◆ Work required
Please repeat the lines below, exactly and only, from the one that holds "When monoclinic Al$_2$SeS" through the one that holds "We ran RPA@r²SCAN".

◆ Data under study
<<<<

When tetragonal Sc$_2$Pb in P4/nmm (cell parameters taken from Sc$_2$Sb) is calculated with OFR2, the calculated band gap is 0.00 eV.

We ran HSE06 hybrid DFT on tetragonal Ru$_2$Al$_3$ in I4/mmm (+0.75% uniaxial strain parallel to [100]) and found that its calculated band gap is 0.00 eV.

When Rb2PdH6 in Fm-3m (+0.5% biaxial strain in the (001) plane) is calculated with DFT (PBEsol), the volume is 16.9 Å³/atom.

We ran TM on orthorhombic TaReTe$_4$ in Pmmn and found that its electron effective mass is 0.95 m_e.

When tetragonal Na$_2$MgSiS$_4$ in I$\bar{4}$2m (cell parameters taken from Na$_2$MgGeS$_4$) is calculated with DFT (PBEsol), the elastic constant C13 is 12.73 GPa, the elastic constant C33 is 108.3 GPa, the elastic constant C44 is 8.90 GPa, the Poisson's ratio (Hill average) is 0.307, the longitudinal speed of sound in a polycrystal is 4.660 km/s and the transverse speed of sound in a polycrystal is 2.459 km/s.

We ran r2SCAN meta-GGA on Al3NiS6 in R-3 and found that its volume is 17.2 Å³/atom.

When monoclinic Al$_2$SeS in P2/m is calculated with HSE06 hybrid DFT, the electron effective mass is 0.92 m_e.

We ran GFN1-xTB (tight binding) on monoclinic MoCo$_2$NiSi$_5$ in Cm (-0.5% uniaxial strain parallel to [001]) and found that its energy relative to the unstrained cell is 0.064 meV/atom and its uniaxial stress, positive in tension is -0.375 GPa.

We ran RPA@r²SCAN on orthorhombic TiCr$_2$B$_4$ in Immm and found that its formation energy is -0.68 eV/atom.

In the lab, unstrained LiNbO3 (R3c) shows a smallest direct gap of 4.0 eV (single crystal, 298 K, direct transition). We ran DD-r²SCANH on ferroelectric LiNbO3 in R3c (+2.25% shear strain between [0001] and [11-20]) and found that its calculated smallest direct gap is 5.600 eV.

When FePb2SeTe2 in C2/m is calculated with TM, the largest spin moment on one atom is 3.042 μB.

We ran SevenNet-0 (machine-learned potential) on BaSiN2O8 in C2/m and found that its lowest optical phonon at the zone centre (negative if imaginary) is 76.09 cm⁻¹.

>>>>

◆ Reply to the task
When monoclinic Al$_2$SeS in P2/m is calculated with HSE06 hybrid DFT, the electron effective mass is 0.92 m_e.

We ran GFN1-xTB (tight binding) on monoclinic MoCo$_2$NiSi$_5$ in Cm (-0.5% uniaxial strain parallel to [001]) and found that its energy relative to the unstrained cell is 0.064 meV/atom and its uniaxial stress, positive in tension is -0.375 GPa.

We ran RPA@r²SCAN on orthorhombic TiCr$_2$B$_4$ in Immm and found that its formation energy is -0.68 eV/atom.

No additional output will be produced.